ASSIGNED TASK =>
The records below need to be printed in full. Keep each one exact.

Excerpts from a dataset
----------

Calculated results with some random noise added

* zinc-blende ZnSe, interstitially diffusing Al [+3]: approximate HSE06 (remark: In r2SCAN a form with the displaced host atom further from the guest, or the host further rearranged, lies up to 0.2 eV below the lowest compact form) activation energy for migration (in all three dimensions) 1.24 eV
* quartz (SiO2) in P3221, complex of a Ga_Si substitution and interstitial Li: approximate HSE06 (remark: Ga_Si–Li_i can rearrange into a lower defect) binding energy of the pair in charge state +1 0.4 eV
* polar orthorhombic HfO2, mobile interstitial Mo with charge +2: approximate HSE06 (remark: If the spin changes on the way, to 2 unpaired electrons, the barrier in r2SCAN could be as low as 2.79 eV; If the spin changes on the way, to 2 unpaired electrons, the barrier in HSE06 could be as low as 2.98 eV) migration barrier (along [1 0 0]) 3.39 eV
* SrTiO3 in I4/mcm, migration of interstitial H, tetragonal, charge +1: approximate r2SCAN migration barrier (in all three dimensions) 0.25 eV
* Al2O3 in R-3c, migration of interstitial Au, corundum, charge -1: approximate HSE06 (remark: In r2SCAN a form with the displaced host atom further from the guest, or the host further rearranged, lies up to 0.1 eV below the lowest compact form) activation energy for migration (in all three dimensions) 1.33 eV
* 4H-SiC in P63mc, complex of O at an interstitial site and Mg occupying one Si site at nearest-neighbour separation: approximate HSE06 binding energy associated with Mg_Si(-2) + O_i(0) → Mg_Si–O_i(-2) 0.14 eV
* rhombohedral LaAlO3, single H interstitial next to interstitial H: approximate HSE06 binding energy when E_F lies at the conduction band's bottom 0.13 eV
* β-Ga2O3, nearest-neighbour configuration of Zr at a site normally held by Ga and Hf on the Ga sublattice: approximate HSE06 binding energy (positive if they attract) (Fermi level at the conduction band's bottom) -0.6 eV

----------

OUTPUT =>
Calculated results with some random noise added

* zinc-blende ZnSe, interstitially diffusing Al [+3]: approximate HSE06 (remark: In r2SCAN a form with the displaced host atom further from the guest, or the host further rearranged, lies up to 0.2 eV below the lowest compact form) activation energy for migration (in all three dimensions) 1.24 eV
* quartz (SiO2) in P3221, complex of a Ga_Si substitution and interstitial Li: approximate HSE06 (remark: Ga_Si–Li_i can rearrange into a lower defect) binding energy of the pair in charge state +1 0.4 eV
* polar orthorhombic HfO2, mobile interstitial Mo with charge +2: approximate HSE06 (remark: If the spin changes on the way, to 2 unpaired electrons, the barrier in r2SCAN could be as low as 2.79 eV; If the spin changes on the way, to 2 unpaired electrons, the barrier in HSE06 could be as low as 2.98 eV) migration barrier (along [1 0 0]) 3.39 eV
* SrTiO3 in I4/mcm, migration of interstitial H, tetragonal, charge +1: approximate r2SCAN migration barrier (in all three dimensions) 0.25 eV
* Al2O3 in R-3c, migration of interstitial Au, corundum, charge -1: approximate HSE06 (remark: In r2SCAN a form with the displaced host atom further from the guest, or the host further rearranged, lies up to 0.1 eV below the lowest compact form) activation energy for migration (in all three dimensions) 1.33 eV
* 4H-SiC in P63mc, complex of O at an interstitial site and Mg occupying one Si site at nearest-neighbour separation: approximate HSE06 binding energy associated with Mg_Si(-2) + O_i(0) → Mg_Si–O_i(-2) 0.14 eV
* rhombohedral LaAlO3, single H interstitial next to interstitial H: approximate HSE06 binding energy when E_F lies at the conduction band's bottom 0.13 eV
* β-Ga2O3, nearest-neighbour configuration of Zr at a site normally held by Ga and Hf on the Ga sublattice: approximate HSE06 binding energy (positive if they attract) (Fermi level at the conduction band's bottom) -0.6 eV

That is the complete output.